*Task statement*:
The line containing "Cd4Te2SeS, I-42m, -, r²SCAN+rVV10" and every line after it, through the last line of the records, are to be transcribed exactly, and nothing else.
#### Stored data ####
DFT results

Compound, Symmetry, System, Theory, Remark, Result, measured
La3In2Ga3O12, #230, at T = 300 K, r2SCAN, -, ω at 50% κ_ph accumulation (100 nm grains) 62 1/cm; ω at 90% κ_ph accumulation (100 nm grains) 164 1/cm, -
Cd4Te2SeS, I-42m, -, r²SCAN+rVV10 and r²SCAN, -, maximum longitudinal piezoelectric stress coefficient 0.18 C m⁻²; maximum longitudinal piezoelectric coefficient d_33* 4.5 pC/N; largest shear piezoelectric modulus d 8.2 pC/N; absolute value of the hydrostatic piezoelectric modulus d_h 0.0 pC/N; maximum longitudinal g coefficient 49.1 mV m/N; max. thickness-mode k² 0.5 %, -
GaAl2As3, #9, hole carriers, r²SCAN with spin–orbit coupling, -, peak τ-scaled power factor σS²/τ at 300 K 9.8 ×10¹⁰ W/(m K² s); peak τ-scaled power factor σS²/τ at 600 K 35 ×10¹⁰ W/(m K² s); peak τ-scaled power factor σS²/τ at 900 K 67 ×10¹⁰ W/(m K² s), -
####
*Result of this exercise*:
Cd4Te2SeS, I-42m, -, r²SCAN+rVV10 and r²SCAN, -, maximum longitudinal piezoelectric stress coefficient 0.18 C m⁻²; maximum longitudinal piezoelectric coefficient d_33* 4.5 pC/N; largest shear piezoelectric modulus d 8.2 pC/N; absolute value of the hydrostatic piezoelectric modulus d_h 0.0 pC/N; maximum longitudinal g coefficient 49.1 mV m/N; max. thickness-mode k² 0.5 %, -
GaAl2As3, #9, hole carriers, r²SCAN with spin–orbit coupling, -, peak τ-scaled power factor σS²/τ at 300 K 9.8 ×10¹⁰ W/(m K² s); peak τ-scaled power factor σS²/τ at 600 K 35 ×10¹⁰ W/(m K² s); peak τ-scaled power factor σS²/τ at 900 K 67 ×10¹⁰ W/(m K² s), -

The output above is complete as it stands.